TASK OBJECTIVE | After locating the line that contains "Poisson's ratio (Hill): 0.255" in the data below, set down exactly that line and each one after it through the line that contains "## SrCo2Al9 (P6/mmm), Ni", and nothing more.

RECORDS FOR PROCESSING START

Simulation summary

## Y<sub>3</sub>Pd<sub>2</sub>Zn (#164), point defect V<sub>Y</sub><sup>0</sup> (next to 7 Pd, 6 Y and 1 Zn), 36-atom cell, chemical potentials of the pure elements
optB88-vdW results
remark: doubtful: it includes the strain energy of another functional's geometry
ΔE<sub>f</sub>: 1.22 eV

## Cd5HgO6 (C2/m), Au substituting for Cd (site 2 of 3), 1 in 15
HISS results
density of states N(E) averaged over approximately E<sub>F</sub> ± 0.4 eV: 0.059 states/eV per atom

## Ti2NbB4 (Immm)
MACE-MPA-0 (machine-learned potential) results
lowest optical phonon frequency at Γ (imaginary shown as negative): 218.6 1/cm

## BaLaSi<sub>2</sub> (#63), (100)-oriented surface, 6.8 Å thick film
r2SCAN+rVV10 results
remark: doubtful: it includes the strain energy of another functional's geometry
γ<sub>surf</sub>: 1.11 J/m2

## SnS<sub>2</sub> (#205)
M05-2X results
theoretical energy band gap: 1.34 eV
expt.: SnS2 (hexagonal, P-3m1): band gap 2.3 eV

## Sr<sub>2</sub>Ag<sub>2</sub>PBi (#156)
PBEsol results
single-crystal elastic constant C33: 50.89 GPa
single-crystal elastic constant C44: 26.84 GPa
Poisson's ratio (Hill): 0.255
longitudinal sound speed in the polycrystalline material: 3.500 km s⁻¹
polycrystalline transverse sound velocity: 2.008 km s⁻¹
θ<sub>D</sub> from elastic constants: 224.7 K

## SrCo2Al9 (P6/mmm), Ni substituting for Co, 1 in 4
PBEsol results
substitution energy: 0.20 eV

## MoN (#159), point defect Zr<sub>Mo</sub> (site 1 of 2), 1-in-16 replacement
PBEsol results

RECORDS FOR PROCESSING END

SOLUTION TO THE EXERCISE |
Poisson's ratio (Hill): 0.255
longitudinal sound speed in the polycrystalline material: 3.500 km s⁻¹
polycrystalline transverse sound velocity: 2.008 km s⁻¹
θ<sub>D</sub> from elastic constants: 224.7 K

## SrCo2Al9 (P6/mmm), Ni substituting for Co, 1 in 4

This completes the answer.